Task statement = Please copy out the entries below exactly, beginning with the line that contains "Neural-network predictions for" and ending with the line that contains "Mg2NiGa (space group", and include nothing outside that span.

Exercise input =
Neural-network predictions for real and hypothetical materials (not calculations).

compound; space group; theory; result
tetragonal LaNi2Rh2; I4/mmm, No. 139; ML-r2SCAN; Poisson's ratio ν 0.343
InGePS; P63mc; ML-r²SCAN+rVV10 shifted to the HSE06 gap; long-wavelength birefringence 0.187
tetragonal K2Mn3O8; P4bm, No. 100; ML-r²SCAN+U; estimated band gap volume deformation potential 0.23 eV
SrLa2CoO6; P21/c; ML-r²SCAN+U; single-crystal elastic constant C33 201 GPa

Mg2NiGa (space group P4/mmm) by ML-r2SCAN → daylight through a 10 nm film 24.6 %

* * *

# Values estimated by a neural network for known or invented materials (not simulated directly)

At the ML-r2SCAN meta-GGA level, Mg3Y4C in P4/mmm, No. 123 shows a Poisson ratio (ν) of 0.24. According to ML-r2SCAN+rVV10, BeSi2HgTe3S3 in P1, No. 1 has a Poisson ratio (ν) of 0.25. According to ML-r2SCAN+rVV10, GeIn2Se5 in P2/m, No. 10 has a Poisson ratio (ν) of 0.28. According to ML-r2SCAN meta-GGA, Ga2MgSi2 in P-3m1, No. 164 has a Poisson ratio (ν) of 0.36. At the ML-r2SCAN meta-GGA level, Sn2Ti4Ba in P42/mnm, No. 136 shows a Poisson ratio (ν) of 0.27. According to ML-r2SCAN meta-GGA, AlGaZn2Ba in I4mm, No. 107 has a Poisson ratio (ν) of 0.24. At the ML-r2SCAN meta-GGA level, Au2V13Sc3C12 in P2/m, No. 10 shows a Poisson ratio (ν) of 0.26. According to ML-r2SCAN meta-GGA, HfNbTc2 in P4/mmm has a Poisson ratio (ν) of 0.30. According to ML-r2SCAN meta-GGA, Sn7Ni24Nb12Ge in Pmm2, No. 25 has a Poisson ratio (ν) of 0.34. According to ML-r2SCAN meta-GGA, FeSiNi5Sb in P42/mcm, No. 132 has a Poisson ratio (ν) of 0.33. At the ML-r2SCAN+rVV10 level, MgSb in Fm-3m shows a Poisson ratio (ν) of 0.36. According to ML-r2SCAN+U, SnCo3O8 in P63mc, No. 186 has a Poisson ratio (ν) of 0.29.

Response box =
Neural-network predictions for real and hypothetical materials (not calculations).

compound; space group; theory; result
tetragonal LaNi2Rh2; I4/mmm, No. 139; ML-r2SCAN; Poisson's ratio ν 0.343
InGePS; P63mc; ML-r²SCAN+rVV10 shifted to the HSE06 gap; long-wavelength birefringence 0.187
tetragonal K2Mn3O8; P4bm, No. 100; ML-r²SCAN+U; estimated band gap volume deformation potential 0.23 eV
SrLa2CoO6; P21/c; ML-r²SCAN+U; single-crystal elastic constant C33 201 GPa

Mg2NiGa (space group P4/mmm) by ML-r2SCAN → daylight through a 10 nm film 24.6 %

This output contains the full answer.